What is being asked ▸
Exactly the lines from the opening of the data through the line containing "When Hf2MoAl3 (space" should be reproduced, please, with nothing added.
^^^^^^^^
Output of a DFT surrogate for real and hypothetical materials

We ran ML-r2SCAN meta-GGA on Ni2In3Ge (space group Fd-3m) and found that its ρ(300 K) is 17.4 μΩ·cm.

We ran ML-r2SCAN meta-GGA on tetragonal Cu2Ge2La (space group #139) and found that its ρ(300 K) is 15.3 μΩ·cm.

When MoNi (space group Pmma) is calculated with ML-r2SCAN meta-GGA, the ρ(300 K) is 18.1 μΩ·cm.

We ran ML-PBEsol with spin–orbit coupling on orthorhombic Ba3NbP4 (space group #62) and found that its ρ(300 K) is 144 μΩ·cm.

When AgCu4Al5 (space group C2/m) is calculated with ML-r2SCAN meta-GGA, the ρ(300 K) is 6.2 μΩ·cm.

We ran ML-r2SCAN meta-GGA on orthorhombic C2F5La4 (space group #71) and found that its ρ(300 K) is 101 μΩ·cm.

We ran ML-r2SCAN meta-GGA on tetragonal C7HoSc2Zr2 (space group #121) and found that its ρ(300 K) is 35.5 μΩ·cm.

When tetragonal As10Co10Hf2Sc3 (space group #129) is calculated with ML-r2SCAN meta-GGA, the ρ(300 K) is 62 μΩ·cm.

We ran ML-DFT (PBEsol) on Ni5AlGe (space group P4/mmm) and found that its ρ(300 K) is 15.3 μΩ·cm.

When rhombohedral Mg15N15ScTa7 (space group #146) is calculated with ML-r2SCAN meta-GGA, the ρ(300 K) is 34.2 μΩ·cm.

When NaBe32Cu7Au24 (space group P4mm) is calculated with ML-r2SCAN meta-GGA, the ρ(300 K) is 11.8 μΩ·cm.

We ran ML-r2SCAN meta-GGA on orthorhombic HgMo3O2 (space group #71) and found that its ρ(300 K) is 36.4 μΩ·cm.

We ran ML-r2SCAN meta-GGA on MnPd6Sb2 (space group C2/m) and found that its ρ(300 K) is 26.3 μΩ·cm.

When monoclinic B6FeMn (space group #8) is calculated with ML-r2SCAN meta-GGA, the ρ(300 K) is 41.8 μΩ·cm.

We ran ML-r2SCAN meta-GGA on rhombohedral Fe7Hf3Pd7Zr3 (space group #160) and found that its ρ(300 K) is 58 μΩ·cm.

When orthorhombic B12Mo5Nb4Si8Ti6 (space group #71) is calculated with ML-r2SCAN meta-GGA, the ρ(300 K) is 36.4 μΩ·cm.

When Hf2MoAl3 (space group R-3m) is calculated with ML-r2SCAN meta-GGA, the ρ(300 K) is 32.6 μΩ·cm.

When tetragonal AlScSi2 (space group #119) is calculated with ML-r2SCAN meta-GGA, the ρ(300 K) is 17.8 μΩ·cm.

When Zr2B2C (space group R-3m) is calculated with ML-DFT (PBEsol), the ρ(300 K) is 6.9 μΩ·cm.

When tetragonal B2Ta7 (space group #127) is calculated with ML-r2SCAN meta-GGA, the ρ(300 K) is 50 μΩ·cm.

We ran ML-r2SCAN meta-GGA on cubic Ga2Rh (space group #225) and found that its ρ(300 K) is 15.4 μΩ·cm.

When monoclinic C4HfSc5 (space group #12) is calculated with ML-r2SCAN meta-GGA, the ρ(300 K) is 64 μΩ·cm.

When InSc2N2 (space group P-3m1) is calculated with ML-r2SCAN meta-GGA, the ρ(300 K) is 22.7 μΩ·cm.

When La5MgZr14Mo7 (space group Fmmm) is calculated with ML-DFT (PBEsol), the ρ(300 K) is 132 μΩ·cm.

When orthorhombic Ca3Fe2Ge7 (space group #65) is calculated with ML-r2SCAN meta-GGA, the ρ(300 K) is 82 μΩ·cm.

We ran ML-r2SCAN meta-GGA on orthorhombic Ce6KS12Tl (space group #32) and found that its ρ(300 K) is 166 μΩ·cm.

We ran ML-PBEsol with spin–orbit coupling on tetragonal BaPb4Pt3Tl4 (space group #99) and found that its ρ(300 K) is 59 μΩ·cm.

When Zr2Ta3Ti3NbFe (space group P63/mmc) is calculated with ML-r2SCAN meta-GGA, the ρ(300 K) is 136 μΩ·cm.

We ran ML-r2SCAN meta-GGA on cubic CoGaRuZr (space group #216) and found that its ρ(300 K) is 20.6 μΩ·cm.

We ran ML-r2SCAN meta-GGA on cubic H6MnNaRb2 (space group #225) and found that its ρ(300 K) is 49 μΩ·cm.

When orthorhombic GeS2Ta4 (space group #63) is calculated with ML-DFT (PBEsol), the ρ(300 K) is 100 μΩ·cm.

When orthorhombic B4GaHo (space group #65) is calculated with ML-DFT (PBEsol), the ρ(300 K) is 11.7 μΩ·cm.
^^^^^^^^
Answer to the exercise ▸
Output of a DFT surrogate for real and hypothetical materials

We ran ML-r2SCAN meta-GGA on Ni2In3Ge (space group Fd-3m) and found that its ρ(300 K) is 17.4 μΩ·cm.

We ran ML-r2SCAN meta-GGA on tetragonal Cu2Ge2La (space group #139) and found that its ρ(300 K) is 15.3 μΩ·cm.

When MoNi (space group Pmma) is calculated with ML-r2SCAN meta-GGA, the ρ(300 K) is 18.1 μΩ·cm.

We ran ML-PBEsol with spin–orbit coupling on orthorhombic Ba3NbP4 (space group #62) and found that its ρ(300 K) is 144 μΩ·cm.

When AgCu4Al5 (space group C2/m) is calculated with ML-r2SCAN meta-GGA, the ρ(300 K) is 6.2 μΩ·cm.

We ran ML-r2SCAN meta-GGA on orthorhombic C2F5La4 (space group #71) and found that its ρ(300 K) is 101 μΩ·cm.

We ran ML-r2SCAN meta-GGA on tetragonal C7HoSc2Zr2 (space group #121) and found that its ρ(300 K) is 35.5 μΩ·cm.

When tetragonal As10Co10Hf2Sc3 (space group #129) is calculated with ML-r2SCAN meta-GGA, the ρ(300 K) is 62 μΩ·cm.

We ran ML-DFT (PBEsol) on Ni5AlGe (space group P4/mmm) and found that its ρ(300 K) is 15.3 μΩ·cm.

When rhombohedral Mg15N15ScTa7 (space group #146) is calculated with ML-r2SCAN meta-GGA, the ρ(300 K) is 34.2 μΩ·cm.

When NaBe32Cu7Au24 (space group P4mm) is calculated with ML-r2SCAN meta-GGA, the ρ(300 K) is 11.8 μΩ·cm.

We ran ML-r2SCAN meta-GGA on orthorhombic HgMo3O2 (space group #71) and found that its ρ(300 K) is 36.4 μΩ·cm.

We ran ML-r2SCAN meta-GGA on MnPd6Sb2 (space group C2/m) and found that its ρ(300 K) is 26.3 μΩ·cm.

When monoclinic B6FeMn (space group #8) is calculated with ML-r2SCAN meta-GGA, the ρ(300 K) is 41.8 μΩ·cm.

We ran ML-r2SCAN meta-GGA on rhombohedral Fe7Hf3Pd7Zr3 (space group #160) and found that its ρ(300 K) is 58 μΩ·cm.

When orthorhombic B12Mo5Nb4Si8Ti6 (space group #71) is calculated with ML-r2SCAN meta-GGA, the ρ(300 K) is 36.4 μΩ·cm.

When Hf2MoAl3 (space group R-3m) is calculated with ML-r2SCAN meta-GGA, the ρ(300 K) is 32.6 μΩ·cm.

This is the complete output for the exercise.